Instructions to follow
If a line includes "slab", copy it out of the entries.
==================================================
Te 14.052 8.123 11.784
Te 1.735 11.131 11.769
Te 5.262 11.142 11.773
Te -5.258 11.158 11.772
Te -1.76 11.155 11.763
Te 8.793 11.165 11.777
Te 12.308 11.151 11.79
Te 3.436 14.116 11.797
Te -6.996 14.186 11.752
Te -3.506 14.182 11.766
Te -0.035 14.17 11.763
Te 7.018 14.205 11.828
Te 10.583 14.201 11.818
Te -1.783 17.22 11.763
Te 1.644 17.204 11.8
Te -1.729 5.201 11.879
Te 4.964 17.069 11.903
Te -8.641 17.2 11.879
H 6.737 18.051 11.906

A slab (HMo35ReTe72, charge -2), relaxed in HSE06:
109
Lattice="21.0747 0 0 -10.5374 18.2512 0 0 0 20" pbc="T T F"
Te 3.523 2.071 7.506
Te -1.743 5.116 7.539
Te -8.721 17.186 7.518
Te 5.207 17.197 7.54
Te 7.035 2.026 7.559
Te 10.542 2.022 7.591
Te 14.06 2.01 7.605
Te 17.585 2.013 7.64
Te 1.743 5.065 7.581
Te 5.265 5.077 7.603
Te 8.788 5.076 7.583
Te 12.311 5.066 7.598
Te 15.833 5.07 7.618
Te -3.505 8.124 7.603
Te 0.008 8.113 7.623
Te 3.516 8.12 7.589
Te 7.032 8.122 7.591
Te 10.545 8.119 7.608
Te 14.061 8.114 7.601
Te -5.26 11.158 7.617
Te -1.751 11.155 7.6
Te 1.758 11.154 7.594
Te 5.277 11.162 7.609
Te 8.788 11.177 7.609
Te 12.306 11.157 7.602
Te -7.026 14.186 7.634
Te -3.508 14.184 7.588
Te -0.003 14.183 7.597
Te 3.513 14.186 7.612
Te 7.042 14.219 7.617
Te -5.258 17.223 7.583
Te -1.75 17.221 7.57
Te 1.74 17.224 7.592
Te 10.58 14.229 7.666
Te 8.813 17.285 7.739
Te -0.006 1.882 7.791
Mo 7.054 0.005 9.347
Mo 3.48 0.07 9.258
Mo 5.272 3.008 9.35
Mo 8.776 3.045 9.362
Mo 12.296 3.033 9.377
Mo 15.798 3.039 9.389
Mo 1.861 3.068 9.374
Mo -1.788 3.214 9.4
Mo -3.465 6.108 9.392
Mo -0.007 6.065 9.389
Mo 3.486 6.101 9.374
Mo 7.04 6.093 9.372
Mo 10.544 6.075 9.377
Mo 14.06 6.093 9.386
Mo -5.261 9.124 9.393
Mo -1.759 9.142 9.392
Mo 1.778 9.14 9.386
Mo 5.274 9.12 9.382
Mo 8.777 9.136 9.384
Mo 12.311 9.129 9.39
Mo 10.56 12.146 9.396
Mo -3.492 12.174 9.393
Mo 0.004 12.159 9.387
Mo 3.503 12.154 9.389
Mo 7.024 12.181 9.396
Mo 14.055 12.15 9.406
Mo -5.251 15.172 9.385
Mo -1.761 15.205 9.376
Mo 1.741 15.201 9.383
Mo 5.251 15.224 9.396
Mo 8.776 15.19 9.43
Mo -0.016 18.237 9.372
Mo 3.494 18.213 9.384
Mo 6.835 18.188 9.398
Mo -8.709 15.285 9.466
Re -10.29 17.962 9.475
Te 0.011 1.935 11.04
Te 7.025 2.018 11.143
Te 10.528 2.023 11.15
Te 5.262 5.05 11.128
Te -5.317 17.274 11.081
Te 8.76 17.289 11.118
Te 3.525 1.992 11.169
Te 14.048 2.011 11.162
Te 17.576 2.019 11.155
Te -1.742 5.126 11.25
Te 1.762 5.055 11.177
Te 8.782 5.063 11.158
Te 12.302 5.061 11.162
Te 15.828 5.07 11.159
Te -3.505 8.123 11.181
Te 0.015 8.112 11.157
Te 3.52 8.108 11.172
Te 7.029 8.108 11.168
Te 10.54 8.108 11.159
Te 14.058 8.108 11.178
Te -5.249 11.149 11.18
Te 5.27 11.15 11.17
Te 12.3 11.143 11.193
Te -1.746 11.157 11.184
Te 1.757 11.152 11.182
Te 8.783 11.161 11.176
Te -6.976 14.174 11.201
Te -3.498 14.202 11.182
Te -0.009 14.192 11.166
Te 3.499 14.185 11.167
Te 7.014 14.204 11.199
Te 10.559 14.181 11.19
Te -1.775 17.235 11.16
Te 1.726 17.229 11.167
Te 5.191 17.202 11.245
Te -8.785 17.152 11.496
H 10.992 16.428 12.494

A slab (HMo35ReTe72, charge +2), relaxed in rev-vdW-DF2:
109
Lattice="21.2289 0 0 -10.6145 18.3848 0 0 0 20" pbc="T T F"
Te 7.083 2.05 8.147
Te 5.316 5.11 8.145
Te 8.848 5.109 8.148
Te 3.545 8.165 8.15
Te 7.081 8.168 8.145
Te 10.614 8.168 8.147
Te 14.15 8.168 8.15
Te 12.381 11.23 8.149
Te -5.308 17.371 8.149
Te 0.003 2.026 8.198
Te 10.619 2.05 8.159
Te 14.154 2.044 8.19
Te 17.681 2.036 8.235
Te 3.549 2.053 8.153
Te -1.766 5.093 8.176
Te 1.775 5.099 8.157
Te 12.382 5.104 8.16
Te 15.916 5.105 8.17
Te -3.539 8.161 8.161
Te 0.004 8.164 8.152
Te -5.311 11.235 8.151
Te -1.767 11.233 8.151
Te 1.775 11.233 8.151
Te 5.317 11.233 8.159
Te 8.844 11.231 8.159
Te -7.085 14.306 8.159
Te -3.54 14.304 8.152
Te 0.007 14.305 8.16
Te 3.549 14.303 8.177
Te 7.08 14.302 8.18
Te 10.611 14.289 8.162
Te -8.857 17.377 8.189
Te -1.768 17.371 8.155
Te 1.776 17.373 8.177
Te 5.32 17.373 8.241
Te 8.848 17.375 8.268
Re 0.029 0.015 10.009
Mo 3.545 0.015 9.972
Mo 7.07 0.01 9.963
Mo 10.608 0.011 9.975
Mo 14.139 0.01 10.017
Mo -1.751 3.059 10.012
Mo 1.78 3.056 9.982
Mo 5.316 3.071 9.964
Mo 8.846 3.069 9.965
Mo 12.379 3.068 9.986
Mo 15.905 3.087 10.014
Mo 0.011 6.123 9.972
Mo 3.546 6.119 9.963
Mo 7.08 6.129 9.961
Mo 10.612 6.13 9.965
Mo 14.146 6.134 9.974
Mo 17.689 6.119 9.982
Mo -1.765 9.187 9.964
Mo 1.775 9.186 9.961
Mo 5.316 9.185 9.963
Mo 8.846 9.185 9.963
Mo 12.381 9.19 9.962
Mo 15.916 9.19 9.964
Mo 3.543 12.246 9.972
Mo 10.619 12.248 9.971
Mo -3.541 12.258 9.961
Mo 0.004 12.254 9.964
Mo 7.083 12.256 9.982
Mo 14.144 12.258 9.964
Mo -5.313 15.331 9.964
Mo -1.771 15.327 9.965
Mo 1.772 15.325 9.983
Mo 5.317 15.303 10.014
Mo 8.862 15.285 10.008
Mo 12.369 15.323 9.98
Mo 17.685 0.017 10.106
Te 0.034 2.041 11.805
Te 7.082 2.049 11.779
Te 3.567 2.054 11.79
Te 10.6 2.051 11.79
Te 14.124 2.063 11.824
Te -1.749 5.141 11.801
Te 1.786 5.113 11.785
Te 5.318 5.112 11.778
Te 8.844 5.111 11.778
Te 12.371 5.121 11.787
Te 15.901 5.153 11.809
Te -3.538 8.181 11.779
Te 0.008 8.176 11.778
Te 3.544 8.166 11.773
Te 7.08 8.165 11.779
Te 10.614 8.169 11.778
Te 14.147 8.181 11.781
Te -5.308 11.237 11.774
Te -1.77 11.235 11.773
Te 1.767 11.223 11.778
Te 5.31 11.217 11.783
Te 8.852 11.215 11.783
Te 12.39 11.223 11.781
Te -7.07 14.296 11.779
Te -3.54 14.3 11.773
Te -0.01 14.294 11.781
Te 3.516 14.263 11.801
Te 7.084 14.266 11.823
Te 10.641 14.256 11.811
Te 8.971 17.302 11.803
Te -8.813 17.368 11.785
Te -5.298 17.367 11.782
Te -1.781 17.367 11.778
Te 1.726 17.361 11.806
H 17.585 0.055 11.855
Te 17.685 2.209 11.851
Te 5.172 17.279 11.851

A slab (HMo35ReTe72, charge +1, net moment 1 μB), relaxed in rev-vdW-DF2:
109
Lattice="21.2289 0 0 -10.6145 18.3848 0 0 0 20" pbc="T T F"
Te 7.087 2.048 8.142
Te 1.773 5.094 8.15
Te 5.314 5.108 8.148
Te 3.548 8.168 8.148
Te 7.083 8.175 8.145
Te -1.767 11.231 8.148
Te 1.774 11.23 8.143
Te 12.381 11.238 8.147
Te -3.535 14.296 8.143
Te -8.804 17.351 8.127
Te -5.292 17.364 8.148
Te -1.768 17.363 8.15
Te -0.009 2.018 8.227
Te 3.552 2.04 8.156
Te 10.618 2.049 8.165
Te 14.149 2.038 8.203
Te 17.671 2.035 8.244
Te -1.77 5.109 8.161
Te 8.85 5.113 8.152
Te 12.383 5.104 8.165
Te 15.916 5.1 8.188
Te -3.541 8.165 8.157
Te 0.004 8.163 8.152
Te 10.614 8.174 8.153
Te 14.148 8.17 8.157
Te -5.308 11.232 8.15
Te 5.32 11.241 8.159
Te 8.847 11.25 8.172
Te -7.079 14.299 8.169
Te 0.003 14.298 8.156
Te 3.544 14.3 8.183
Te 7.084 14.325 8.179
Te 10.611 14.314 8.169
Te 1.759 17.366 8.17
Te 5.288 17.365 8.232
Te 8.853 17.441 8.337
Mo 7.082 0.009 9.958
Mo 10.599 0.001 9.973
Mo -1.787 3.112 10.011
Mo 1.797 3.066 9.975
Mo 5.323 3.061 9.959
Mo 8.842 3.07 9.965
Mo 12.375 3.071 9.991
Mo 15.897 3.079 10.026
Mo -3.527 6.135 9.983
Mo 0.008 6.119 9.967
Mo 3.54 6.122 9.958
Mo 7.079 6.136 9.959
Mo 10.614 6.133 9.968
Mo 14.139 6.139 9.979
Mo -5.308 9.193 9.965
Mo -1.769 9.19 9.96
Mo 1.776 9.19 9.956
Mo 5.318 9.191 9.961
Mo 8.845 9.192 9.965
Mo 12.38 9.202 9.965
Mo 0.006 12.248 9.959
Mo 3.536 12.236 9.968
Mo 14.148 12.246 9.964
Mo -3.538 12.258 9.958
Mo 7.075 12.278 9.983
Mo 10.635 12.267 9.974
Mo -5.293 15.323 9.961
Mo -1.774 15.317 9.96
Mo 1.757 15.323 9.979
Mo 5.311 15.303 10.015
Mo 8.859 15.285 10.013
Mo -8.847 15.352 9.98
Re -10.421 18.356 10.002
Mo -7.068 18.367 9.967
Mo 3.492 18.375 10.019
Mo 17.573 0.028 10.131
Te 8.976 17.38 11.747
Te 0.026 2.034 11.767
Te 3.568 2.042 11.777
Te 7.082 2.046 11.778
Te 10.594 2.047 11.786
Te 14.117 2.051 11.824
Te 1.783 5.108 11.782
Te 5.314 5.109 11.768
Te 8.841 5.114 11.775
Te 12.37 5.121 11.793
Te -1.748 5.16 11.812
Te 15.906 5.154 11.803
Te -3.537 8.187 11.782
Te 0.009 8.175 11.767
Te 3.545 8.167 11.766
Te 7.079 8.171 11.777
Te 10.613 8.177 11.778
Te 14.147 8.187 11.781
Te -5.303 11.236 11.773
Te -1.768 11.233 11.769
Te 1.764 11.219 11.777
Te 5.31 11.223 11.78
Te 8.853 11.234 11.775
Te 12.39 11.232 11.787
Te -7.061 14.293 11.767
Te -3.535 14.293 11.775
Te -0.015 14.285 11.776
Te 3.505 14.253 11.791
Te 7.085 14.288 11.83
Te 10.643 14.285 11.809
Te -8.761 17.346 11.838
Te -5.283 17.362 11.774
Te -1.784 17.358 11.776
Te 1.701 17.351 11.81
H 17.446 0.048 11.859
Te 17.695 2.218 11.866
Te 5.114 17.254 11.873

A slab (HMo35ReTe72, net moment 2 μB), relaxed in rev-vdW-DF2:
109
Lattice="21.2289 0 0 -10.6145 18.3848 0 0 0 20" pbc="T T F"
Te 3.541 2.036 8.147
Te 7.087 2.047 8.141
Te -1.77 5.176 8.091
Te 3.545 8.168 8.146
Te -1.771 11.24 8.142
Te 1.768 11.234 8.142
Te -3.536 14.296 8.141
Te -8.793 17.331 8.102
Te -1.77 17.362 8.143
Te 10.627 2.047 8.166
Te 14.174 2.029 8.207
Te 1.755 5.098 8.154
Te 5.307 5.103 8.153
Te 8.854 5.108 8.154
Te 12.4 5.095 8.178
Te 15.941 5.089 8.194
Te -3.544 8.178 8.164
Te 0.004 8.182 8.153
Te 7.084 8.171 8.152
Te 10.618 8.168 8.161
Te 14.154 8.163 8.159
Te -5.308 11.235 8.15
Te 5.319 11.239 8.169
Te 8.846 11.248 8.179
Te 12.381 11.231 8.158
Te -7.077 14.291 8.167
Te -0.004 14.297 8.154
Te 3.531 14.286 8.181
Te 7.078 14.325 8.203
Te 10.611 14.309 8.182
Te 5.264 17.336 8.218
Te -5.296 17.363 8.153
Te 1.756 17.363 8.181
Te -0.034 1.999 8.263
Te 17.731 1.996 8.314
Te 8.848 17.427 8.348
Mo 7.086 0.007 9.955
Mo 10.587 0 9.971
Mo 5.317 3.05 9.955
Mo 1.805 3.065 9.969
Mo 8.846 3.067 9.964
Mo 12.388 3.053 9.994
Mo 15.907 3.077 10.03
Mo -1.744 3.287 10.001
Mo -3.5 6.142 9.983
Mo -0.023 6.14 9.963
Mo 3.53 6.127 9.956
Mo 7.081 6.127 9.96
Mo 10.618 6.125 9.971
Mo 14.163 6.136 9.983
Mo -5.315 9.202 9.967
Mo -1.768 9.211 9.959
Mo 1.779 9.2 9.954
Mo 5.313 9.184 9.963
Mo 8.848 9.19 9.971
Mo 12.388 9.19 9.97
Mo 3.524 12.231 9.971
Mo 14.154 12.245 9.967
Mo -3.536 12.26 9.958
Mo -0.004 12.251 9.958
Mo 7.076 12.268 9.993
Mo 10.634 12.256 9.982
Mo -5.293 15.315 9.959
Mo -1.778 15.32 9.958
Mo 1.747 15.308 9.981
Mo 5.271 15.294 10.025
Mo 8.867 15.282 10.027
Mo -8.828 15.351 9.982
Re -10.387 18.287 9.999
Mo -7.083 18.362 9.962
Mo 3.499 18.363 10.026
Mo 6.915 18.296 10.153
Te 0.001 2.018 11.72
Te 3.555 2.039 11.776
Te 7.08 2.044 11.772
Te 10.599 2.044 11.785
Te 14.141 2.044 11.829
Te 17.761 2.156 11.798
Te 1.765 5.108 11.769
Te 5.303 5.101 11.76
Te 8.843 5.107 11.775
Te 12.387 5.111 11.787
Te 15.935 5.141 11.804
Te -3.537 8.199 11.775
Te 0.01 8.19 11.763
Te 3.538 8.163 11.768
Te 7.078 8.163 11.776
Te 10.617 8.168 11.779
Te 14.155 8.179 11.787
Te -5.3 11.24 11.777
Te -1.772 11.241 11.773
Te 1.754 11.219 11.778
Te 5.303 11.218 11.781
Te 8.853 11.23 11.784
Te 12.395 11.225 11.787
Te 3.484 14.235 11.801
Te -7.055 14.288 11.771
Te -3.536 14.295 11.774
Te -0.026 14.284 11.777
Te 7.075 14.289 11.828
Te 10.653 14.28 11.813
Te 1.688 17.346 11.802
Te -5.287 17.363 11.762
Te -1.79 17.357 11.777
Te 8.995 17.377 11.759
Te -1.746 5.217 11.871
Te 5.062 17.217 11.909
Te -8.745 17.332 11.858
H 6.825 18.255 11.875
==================================================
Answer space
A slab (HMo35ReTe72, charge -2), relaxed in HSE06:
A slab (HMo35ReTe72, charge +2), relaxed in rev-vdW-DF2:
A slab (HMo35ReTe72, charge +1, net moment 1 μB), relaxed in rev-vdW-DF2:
A slab (HMo35ReTe72, net moment 2 μB), relaxed in rev-vdW-DF2:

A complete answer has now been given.